→ **WHAT YOU ARE ASKED TO DO**:
Reproduce exactly the lines below from the one containing "A: The predicted band gap is 0.00 eV." through the one containing "A: The hole effective mass is 9.2 m_e.", including both, and nothing else.

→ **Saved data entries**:
- Sm₃Ga(001) surface (Pnma): ML-RPBE hydrogen adsorption energy calculated with the RPBE functional -0.9 eV
- SrHfTaIr₂(100) surface (I4̄m2): ML-DFT (r2SCAN) surface energy γ 1.6 J m-2
- CaMg₁₅Cu₈Te₈Se₁₆(1̄11) surface (P1): ML-DFT (r2SCAN) surface energy γ 0.4 J m-2
- La₂H₂₂C₂₃N₄O₂₀ (P2): ML-r²SCAN+rVV10 E_f -0.8 eV per atom
- VWCoIr(001) surface (Pmmm): ML-DFT (r2SCAN) ΔE_O* (r2SCAN) -1.8 eV
- V₂MoO₈ (C2/m): ML-DFT (r2SCAN) bulk modulus B0 101 GPa
- Sc₄RhTe(001) surface (Pnma): ML-r²SCAN+rVV10 vacuum work function 3.2 eV
- Hg₂PoO (P2/m): ML-r²SCAN+rVV10 bulk modulus B0 33 GPa
- BaAg₂ZnF₈ (P1̄): ML-r²SCAN and HSE06 static relative permittivity 8
- Li₅Sc₃Mn₂O₁₀ (P1): ML-r²SCAN+U shear modulus 70 GPa
- Gd₃MgZr(110) surface (Pm3̄m): ML-DFT (r2SCAN) surface energy γ 1.0 J m-2
- a-ZrBN (atomic ratio Zr:B:N = 47:4:49, 1.763 g/cm3): ML-r²SCAN+rVV10 (remark: a learned potential made the glass) modulus of elasticity in tension 144 GPa
- AgNi on amorphous SiO2: ML-DFT (r2SCAN) (remark: a learned potential made the glass; this method failed a lab check) EWF 4.0 eV
- Mg₁₄GaAg₃ (Pmmn): ML-DFT (r2SCAN) E_f -0.1 eV per atom
- Zr3HgO (Cmcm), (112) surface: ML-DFT (r2SCAN) surface energy γ 1.6 J m-2
- SrCaN (C2/m): ML-DFT (r2SCAN) bulk modulus B0 29 GPa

Mn(TaO4)F (space group P-1) by ML-r2SCAN+U and HSE06 => static dielectric constant κ 23.6
La3Hf2Al3In3Au8 (space group P-42m), neutral La vacancy, La-rich by ML-r²SCAN => energy of formation 3.98 eV
Sc2GdTe (space group Pbcm), (101) surface by ML-r2SCAN+rVV10 => work function φ 3.25 eV
monolayer ZrS2 on Ni(111) by ML-r2SCAN+rVV10 with HSE06 band edges (remark: this method failed a lab check) => φBn 0.47 eV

# Output of a DFT surrogate for real and hypothetical materials

Q: What does an ML model of a dielectric-dependent hybrid + SOC give for β-Al1.25In0.25Ga0.5O3/β-Al0.25Ga1.75O3 on β-In0.5Ga1.5O3(001) (remark: this method failed a lab check)?
A: The barrier height for holes going from β-Al₁.₂₅In₀.₂₅Ga₀.₅O₃ to β-Al₀.₂₅Ga₁.₇₅O₃ is -0.23 eV.

Q: What does ML-r²SCAN give for GaGeY (No. 194)?
A: The bulk resistivity at room temperature is 40.0 uOhm cm.

Q: What does ML-r²SCAN give for CdNd₄Pt₄Zn (No. 47) (remark: 4f levels left out)?
A: The predicted band gap is 0.00 eV.

Q: What does ML-r²SCAN give for LaRh6GeAs3 (P-6m2)?
A: The plasma frequency is 3.05 eV.

Q: What does ML-r²SCAN give for Ir₉Sr (No. 2)?
A: The bulk modulus is 244 GPa.

Q: What does ML-r²SCAN give for the InPd₆Sb₂(101̄0) surface (No. 189)?
A: The work function is 4.63 eV.

Q: What does ML-r2SCAN+rVV10 give for C₂₈H₃₂O₄S₂ (No. 2)?
A: The hole effective mass is 9.2 m_e.

Q: What does ML-r2SCAN+rVV10 give for double-layer AsSe (remark: this method failed a lab check)?
A: The work of adhesion (Wad) is 0.300 J/m².

Q: What does ML-r²SCAN give for a Ti₃Tc gate electrode on HfO₂ (remark: a learned potential made the glass)?
A: The unrelaxed work of separation is 3.75 J/m².

Q: What does ML-r2SCAN+rVV10 give for Tl(0001) on TiC(110) (rock salt structure) (remark: this method failed a lab check)?
A: The separation work is 1.89 J/m².

Task: estimate the ML-r²SCAN result for Al₃Ta₄ (No. 191).
Answer: shear modulus 110 GPa

Q: What does ML-r2SCAN+rVV10 with HSE06 band edges give for Ti-terminated PbTiO₃(100) with a K(110) overlayer?
A: The n-type SBH is 0.15 eV.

→ **ANSWER SPACE**:
A: The predicted band gap is 0.00 eV.

Q: What does ML-r²SCAN give for LaRh6GeAs3 (P-6m2)?
A: The plasma frequency is 3.05 eV.

Q: What does ML-r²SCAN give for Ir₉Sr (No. 2)?
A: The bulk modulus is 244 GPa.

Q: What does ML-r²SCAN give for the InPd₆Sb₂(101̄0) surface (No. 189)?
A: The work function is 4.63 eV.

Q: What does ML-r2SCAN+rVV10 give for C₂₈H₃₂O₄S₂ (No. 2)?
A: The hole effective mass is 9.2 m_e.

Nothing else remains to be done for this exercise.